■ Task prompt ■
Return the entire listing exactly, leaving nothing out.

■ Raw data ■

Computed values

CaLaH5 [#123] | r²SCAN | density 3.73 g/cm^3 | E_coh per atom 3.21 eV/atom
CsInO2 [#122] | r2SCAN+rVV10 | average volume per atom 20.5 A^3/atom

■ Exercise response ■
Computed values

CaLaH5 [#123] | r²SCAN | density 3.73 g/cm^3 | E_coh per atom 3.21 eV/atom
CsInO2 [#122] | r2SCAN+rVV10 | average volume per atom 20.5 A^3/atom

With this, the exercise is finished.